[About this task]
Return each line of the material below exactly. Begin at the first and end on the line with "Simulation summary".

[Given material]
== Segment start ==

We ran ωB97M-V//ωB97X-D3(BJ) on gaseous CF3CF=CH2 (name: 2,3,3,3-tetrafluoropropene) and found that its vertical ionization energy is 11.10 eV and its adiabatic ionization energy is 10.64 eV.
Simulation summary

According to DFT-LDA, Kr (P63/mmc) (at 2 GPa) has a volume of 32.0 Å³/atom. According to HSEsol, Ti4CoIr8Al3 (P4/mmm, tetragonal) (at 8 GPa) has a theoretical band gap of 0.00 eV. According to DFT (r2SCAN), orthorhombic SrMoO3 (applied [100]–[001] shear of +4.5%) has a total energy per atom referenced to zero strain of 8.166 meV per atom and a tangential stress of 4.577 GPa. According to DFT (r2SCAN), AuInS2 (P42/m, tetragonal) ((001)-plane biaxial strain: +0.5%) (remark: doubtful: it relaxed to a cell whose proportions differ from the given one's by over 8%) has a volume of 30.1 Å³/atom. According to DFT (r2SCAN), Nb5Ir7 (Pmm2, orthorhombic) (at 8 GPa) (remark: doubtful: the average over energy may be far from the value at the Fermi level itself, and can even change the other way) has a DOS within ~0.4 eV of EF of 0.758 states/eV per atom. At the GFN1-xTB (tight binding) level, In3Al3P4As2 (P3m1, trigonal) ((0001)-plane biaxial strain: +1%) shows a total energy per atom referenced to zero strain of 1.545 meV per atom and a mean biaxial stress (tension positive) of 1.104 GPa. At the DFT (r2SCAN) level, USi3 (Pm-3m, cubic) shows a DOS within ~0.2 eV of EF of 0.687 states/eV per atom and a Fermi velocity averaged over the Fermi surface of 4.580 10⁵ m/s. According to DFT-LDA, GaB2NSb2 (P3m1, trigonal) has a DOS within ~0.2 eV of EF of 0.079 states/eV per atom. At the AM05 level, ordered Si0.5Sn0.5 (I-4, tetragonal) shows a directionally averaged hole effective mass (harmonic mean) of 0.097 m₀. According to DFT (PBEsol), InGa4Al2As7 (R3m, rhombohedral) has an enthalpy of formation of -0.32 eV per atom. At the DFT (r2SCAN) level, Zr3Co4Si4 (Immm, orthorhombic) ((001)-plane biaxial strain: -1.6%) shows a longest Si–neighbour distance in the first coordination sphere of 2.768 Å and a strain perpendicular to the (001) plane of 1.000 %. According to DFT (PBEsol), AgZrPd2 (P63/mmc, hexagonal) has a DOS within ~0.2 eV of EF of 0.490 states/eV per atom, a Hill shear modulus of 38.18 GPa, an aggregate Young's modulus Y (VRH) of 105.9 GPa, an elastic stiffness constant C11 of 219.7 GPa, an elastic stiffness constant C12 of 142.1 GPa and an elastic stiffness constant C13 of 111.6 GPa. At the hybrid DFT (HSE06) level, In4GaSb4As (I-4m2, tetragonal) shows a theoretical Eg^dir of 0.295 eV. According to r2SCAN+D3(BJ), C2As4O4Se3 (C2/c, monoclinic) has an electron band mass of 1.42 m₀. At the DFT-LDA level, CrV3 (P4/nmm, tetragonal) shows a volume of 12.1 Å³/atom. According to rev-vdW-DF2, SnPt3Se8 (C2/m, monoclinic) (remark: doubtful: it relaxed to a cell whose proportions differ from the given one's by over 8%) has an enthalpy of formation of -0.38 eV per atom. At the HISS level, TaMo6 (I4/mmm, tetragonal) shows a theoretical band gap of 0.00 eV. According to PET-MAD-S 1.6+D3(BJ) (machine-learned potential), ordered CdSe0.5Te0.5 (P-4m2, tetragonal) has a volume of 31.4 Å³/atom. At the hybrid DFT (HSE06) level, Mn2NiSn3 (Cmmm, orthorhombic) (remark: without LO-TO splitting) shows a maximum zone-center phonon frequency (no LO-TO splitting) of 254 cm^-1. At the DFT (PBEsol) level, HfAuCu4 (F-43m, cubic) shows a DOS within ~0.2 eV of EF of 0.527 states/eV per atom. At the HSE06+D3(BJ) level, C6H4S4 (P21/c) (at 3 GPa) shows a theoretical Eg^dir of 1.813 eV and a directionally averaged hole effective mass (harmonic mean) of 1.555 m₀. At the DFT (PBEsol) level, SrIn4As2 (C2/m, monoclinic) shows a DOS within ~0.2 eV of EF of 0.389 states/eV per atom. At the HSE06+BSE level, scheelite-type LuVO4 (I41/a) (+3% uniaxial strain along [110]) (remark: doubtful) shows a binding energy of the first direct exciton of 0.903 eV and a lowest optically allowed excitonic transition energy of 3.449 eV. At the PET-OMat-S (machine-learned potential) level, Cu2CoTiSe4 (I-42m, tetragonal) shows a lowest ω_opt(Γ) (< 0 if imaginary) of 52.11 cm^-1.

== Segment end ==

[Your solution]
We ran ωB97M-V//ωB97X-D3(BJ) on gaseous CF3CF=CH2 (name: 2,3,3,3-tetrafluoropropene) and found that its vertical ionization energy is 11.10 eV and its adiabatic ionization energy is 10.64 eV.
Simulation summary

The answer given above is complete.